(Aim of the task): Transcribe exactly the lines that fall between the one holding "AgF4La in R-3m" and the one holding "BaCuO3Sr in Imm2", inclusive, from the entries below.

(Entries taken from a collection)

Computed values

AsPRu2 in Pmn2_1 by SevenNet-0 (machine-learned potential) (remark: without LO-TO splitting) → highest Γ-point phonon frequency 328 cm^-1
N2ScY in C2/m by PBEsol (remark: without LO-TO splitting) → highest Γ-point phonon frequency 610 cm^-1
AgF4La in R-3m by PBEsol+D3(BJ) (remark: without LO-TO splitting) → highest Γ-point phonon frequency 410 cm^-1
BaCuO3Sr in Imm2 by SevenNet-0 (machine-learned potential) (remark: without LO-TO splitting) → highest Γ-point phonon frequency 466 cm^-1
Ge2PbSi in R3m by PET-MAD-S 1.6 (machine-learned potential) (remark: without LO-TO splitting) → highest Γ-point phonon frequency 369 cm^-1
BiSb5Se3Te6 in Cm by PET-OMAD-S+D3(BJ) (machine-learned potential) (remark: without LO-TO splitting) → highest Γ-point phonon frequency 172 cm^-1
GePdPtSi in Pmc2_1 by PBE (remark: without LO-TO splitting) → highest Γ-point phonon frequency 358 cm^-1
AsGa2In3P4 in R3m by PET-OMAD-S (machine-learned potential) (remark: without LO-TO splitting) → highest Γ-point phonon frequency 355 cm^-1
CoCu in R-3m by MEAM (force field) (remark: without LO-TO splitting) → highest Γ-point phonon frequency 231 cm^-1
Co2Rh in P-3m1 by SevenNet-0 (machine-learned potential) (remark: without LO-TO splitting) → highest Γ-point phonon frequency 311 cm^-1
NbW4 in I4/mmm by PBEsol (remark: without LO-TO splitting) → highest Γ-point phonon frequency 255 cm^-1
AuCoSi2 in Pmc2_1 by PBE (remark: without LO-TO splitting) → highest Γ-point phonon frequency 380 cm^-1
C2GeSi2Sn in I-4m2 by PET-MAD-S 1.6 (machine-learned potential) (remark: without LO-TO splitting) → highest Γ-point phonon frequency 671 cm^-1
TiNbRu2 in P4/mmm by MACE-MPA-0 (machine-learned potential) (remark: without LO-TO splitting) → highest Γ-point phonon frequency 279 cm^-1
GaInSb2 in P3m1 by PET-OMat-S (machine-learned potential) (remark: without LO-TO splitting) → highest Γ-point phonon frequency 189 cm^-1
AgAl6 in R-3 by PBEsol (remark: without LO-TO splitting) → highest Γ-point phonon frequency 293 cm^-1
AlAs2Ga2Sb in I-4m2 by PET-OMat-S+D3(BJ) (machine-learned potential) (remark: without LO-TO splitting) → highest Γ-point phonon frequency 359 cm^-1
AlO4ScZn in R3m by rigid-ion Morse (force field) (remark: without LO-TO splitting) → highest Γ-point phonon frequency 795 cm^-1
C2GaV in P3m1 by SevenNet-l3i5 (machine-learned potential) (remark: without LO-TO splitting) → highest Γ-point phonon frequency 780 cm^-1
As2Co2Th in P4/nmm by MACE-MPA-0 (machine-learned potential) (remark: without LO-TO splitting) → highest Γ-point phonon frequency 254 cm^-1
BrClN2Zr2 in R3m by LDA (remark: without LO-TO splitting) → highest Γ-point phonon frequency 619 cm^-1
ClHLi2 in R-3m by PET-MAD-S 1.6 (machine-learned potential) (remark: without LO-TO splitting) → highest Γ-point phonon frequency 751 cm^-1
Mo6Ti in C2/m by EAM (force field) (remark: without LO-TO splitting) → highest Γ-point phonon frequency 299 cm^-1
titanium orthosilicate (TiSiO4) in Cmmm by PBE (remark: without LO-TO splitting) → highest Γ-point phonon frequency 828 cm^-1
CCrMoN in P-6m2 by PBEsol (remark: without LO-TO splitting) → highest Γ-point phonon frequency 723 cm^-1
AuPdSn8 in C222 by PET-OMAD-S (machine-learned potential) (remark: without LO-TO splitting) → highest Γ-point phonon frequency 157 cm^-1
Mo3S4Se2 in Cm by PET-MAD-S 1.6+D3(BJ) (machine-learned potential) (remark: without LO-TO splitting) → highest Γ-point phonon frequency 424 cm^-1
AgCuIn4 in I422 by MACE-MPA-0 (machine-learned potential) (remark: without LO-TO splitting) → highest Γ-point phonon frequency 160 cm^-1
InN4ScY2 in P4mm by PET-OMat-S (machine-learned potential) (remark: without LO-TO splitting) → highest Γ-point phonon frequency 590 cm^-1
CIn2S in R3m by PBE (remark: without LO-TO splitting) → highest Γ-point phonon frequency 510 cm^-1
Co4Cu in Immm by PET-OMat-S (machine-learned potential) (remark: without LO-TO splitting) → highest Γ-point phonon frequency 257 cm^-1
Ge2NiRu in P2_1 by MACE-MPA-0 (machine-learned potential) (remark: without LO-TO splitting) → highest Γ-point phonon frequency 250 cm^-1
| crystal | system | method | remark | result |
|---|---|---|---|---|
| amorphous InGaO_x (In/Ga = 1/1) | In atom (bonded to 5 O; 3.85 Å from the defect) at interstitial H (charge -1; as H on metal; nearest metals Ga at 1.6 Å, Ga at 2.0 Å, Ga at 2.8 Å, In at 3.2 Å and In at 3.2 Å) | LAK on r²SCAN geometries | such values missed their lab check, which had only other elements; a learned potential made the glass; usually not the lowest form at this charge | indium-115 quadrupolar coupling C_Q 329 MHz |
| amorphous InGaZnO₄ with a low mass density of 5.24 g cm⁻³ | In atom (bonded to 6 O at 2.13 to 2.37 Å), defect-free, quenched sample 8 | r²SCAN with semicore states | such values missed their lab check, which had only other elements; a learned potential made the glass | indium-115 quadrupolar coupling C_Q 158 MHz |
| amorphous InZnO_x (In/Zn = 1/3) | In atom (bonded to 6 O; 3.89 Å from the defect) at an O vacancy (charge +2; the missing O was bonded to 1 In and 3 Zn; nearest metals Zn at 2.1 Å, In at 2.2 Å, Zn at 2.3 Å, Zn at 2.4 Å and In at 3.4 Å) | LAK on r²SCAN geometries | such values missed their lab check, which had only other elements; a learned potential made the glass; includes a lasting rearrangement of the glass | indium-115 quadrupolar coupling C_Q -118 MHz |
| amorphous InZnO_x (In/Zn = 1/1) | In atom (bonded to 5 O and 1 H; to 5 O without the defect; 1.93 Å from the defect) at interstitial H (charge -1; as H on metal; nearest metals Zn at 1.8 Å, In at 1.9 Å, Zn at 2.0 Å, Zn at 3.0 Å and In at 3.1 Å) | LAK on r²SCAN geometries | such values missed their lab check, which had only other elements; a learned potential made the glass; it may ionize in a larger cell; usually not the lowest form at this charge | indium-115 quadrupolar coupling C_Q -123 MHz |
| amorphous indium gallium zinc oxide with an atomic ratio of In:Ga:Zn = 2:1:1 | In atom (bonded to 6 O at 2.07 to 2.51 Å), defect-free, quenched sample 1 | r²SCAN with semicore states | such values missed their lab check, which had only other elements; a learned potential made the glass; the sign means little, as η is near 1 | indium-115 quadrupolar coupling C_Q 239 MHz |
| amorphous In₂O₃ (a-In₂O₃) | In atom (bonded to 5 O; 3.22 Å from the defect) at interstitial H (charge -1; as a hydroxyl; nearest metals In at 2.6 Å, In at 2.7 Å, In at 3.0 Å, In at 3.1 Å and In at 3.2 Å) | r²SCAN | such values missed their lab check, which had only other elements; a learned potential made the glass; it may ionize in a larger cell; metals trap two of the electrons, and in HSE06 such forms are almost never as stable as charge +1; includes a lasting rearrangement of the glass | indium-115 quadrupolar coupling C_Q 265 MHz; EFG asymmetry parameter η 0.66 |
| amorphous indium gallium zinc oxide with an atomic ratio of In:Ga:Zn = 4:2:3 | In atom (bonded to 5 O; 3.92 Å from the defect) at an O vacancy holding two H (charge 0; as two H on metals; the missing O was bonded to 3 In; nearest metals In at 1.9 Å, In at 2.2 Å, In at 2.3 Å, Zn at 2.9 Å and Zn at 3.2 Å) | r²SCAN | such values missed their lab check, which had only other elements; a learned potential made the glass | indium-115 quadrupolar coupling C_Q -187 MHz; EFG asymmetry parameter η 0.58 |
| amorphous In-Zn oxide (In:Zn = 5:1) | In atom (bonded to 5 O and 1 H; to 5 O without the defect; 2.16 Å from the defect) at interstitial H (charge -1; as H on metal; nearest metals In at 1.9 Å, In at 2.0 Å, In at 2.2 Å, In at 3.2 Å and Zn at 3.3 Å) | HSE06 on r²SCAN geometries | such values missed their lab check, which had only other elements; a learned potential made the glass; usually not the lowest form at this charge | indium-115 quadrupolar coupling C_Q 257 MHz |
| amorphous In-Ga-Zn oxide (In:Ga:Zn = 10:1:1) | In atom (neighbours O at 2.06, 2.12, 2.13, 2.19 and 2.24 Å; nearest metal In at 3.23 Å; 2.27 Å from the defect) at an O vacancy (charge +2; the missing O was bonded to 3 In and 1 Zn; nearest metals Zn at 2.3 Å, In at 2.3 Å, In at 2.4 Å, In at 2.7 Å and Zn at 3.1 Å) | HSE06 on r²SCAN geometries | such values missed their lab check, which had only other elements; a learned potential made the glass; the sign means little, as η is near 1 | indium-115 quadrupolar coupling C_Q -101 MHz; EFG asymmetry parameter η 0.98 |
| amorphous In-Ga-Zn oxide (In:Ga:Zn = 1:2:1) | In atom (bonded to 6 O at 2.06 to 2.47 Å), defect-free, quenched sample 3 | r²SCAN with semicore states | such values missed their lab check, which had only other elements; a learned potential made the glass | indium-115 quadrupolar coupling C_Q 280 MHz |
| amorphous indium gallium zinc oxide with an atomic ratio of In:Ga:Zn = 5:1:6 | In atom (bonded to 7 O at 2.10 to 2.59 Å), defect-free, quenched sample 2 | r²SCAN with semicore states | such values missed their lab check, which had only other elements; a learned potential made the glass | indium-115 quadrupolar coupling C_Q -193 MHz |
| amorphous indium gallium zinc oxide with an atomic ratio of In:Ga:Zn = 3:1:2 | In atom (bonded to 6 O at 2.09 to 2.29 Å), defect-free, quenched sample 1 | HSE06 on r²SCAN geometries | such values missed their lab check, which had only other elements; a learned potential made the glass | indium-115 quadrupolar coupling C_Q -157 MHz |
| amorphous In-Ga-Zn oxide (In:Ga:Zn = 4:1:1) | In atom (bonded to 6 O; 3.83 Å from the defect) at an O vacancy (charge 0; the missing O was bonded to 3 In and 1 Zn; nearest metals In at 1.9 Å, In at 2.0 Å, In at 2.4 Å, Zn at 2.7 Å and Ga at 3.6 Å) | r²SCAN | such values missed their lab check, which had only other elements; a learned potential made the glass; it may ionize in a larger cell | indium-115 quadrupolar coupling C_Q 182 MHz; EFG asymmetry parameter η 0.45 |
| amorphous indium gallium zinc oxide with an atomic ratio of In:Ga:Zn = 2:1:2 | In atom (neighbours O at 2.10, 2.18, 2.26 and 2.28 Å; H at 1.73 Å; nearest metal Zn at 3.05 Å; 1.73 Å from the defect) at an O vacancy holding two H (charge 0; as two H on metals; the missing O was bonded to 1 In, 1 Ga and 2 Zn; nearest metals Zn at 2.0 Å, Zn at 2.0 Å, Ga at 2.5 Å, In at 2.8 Å and Zn at 3.1 Å) | HSE06 on r²SCAN geometries | such values missed their lab check, which had only other elements; a learned potential made the glass; includes a lasting rearrangement of the glass | indium-115 quadrupolar coupling C_Q -493 MHz; EFG asymmetry parameter η 0.50 |
| amorphous InGaO_x (In/Ga = 3/1) | In atom (with a share of the trapped electrons; neighbours O at 2.10, 2.14 and 2.19 Å; nearest metal Ga at 2.64 Å; 2.02 Å from the defect) at an O vacancy (charge 0; the missing O was bonded to 1 In and 2 Ga; nearest metals Ga at 2.0 Å, In at 2.0 Å, Ga at 2.7 Å, Ga at 3.2 Å and In at 3.5 Å) | LAK on r²SCAN geometries | such values missed their lab check, which had only other elements; a learned potential made the glass | indium-115 quadrupolar coupling C_Q -402 MHz; EFG asymmetry parameter η 0.20 |
| amorphous indium gallium zinc oxide with an atomic ratio of In:Ga:Zn = 5:1:3 | In atom (bonded to 5 O; 2.60 Å from the defect) at interstitial H (charge +1; as a hydroxyl; nearest metals In at 2.6 Å, Zn at 2.6 Å, In at 2.6 Å, In at 2.6 Å and In at 2.7 Å) | LAK on r²SCAN geometries | such values missed their lab check, which had only other elements; a learned potential made the glass | indium-115 quadrupolar coupling C_Q -178 MHz |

(Task answer):
AgF4La in R-3m by PBEsol+D3(BJ) (remark: without LO-TO splitting) → highest Γ-point phonon frequency 410 cm^-1
BaCuO3Sr in Imm2 by SevenNet-0 (machine-learned potential) (remark: without LO-TO splitting) → highest Γ-point phonon frequency 466 cm^-1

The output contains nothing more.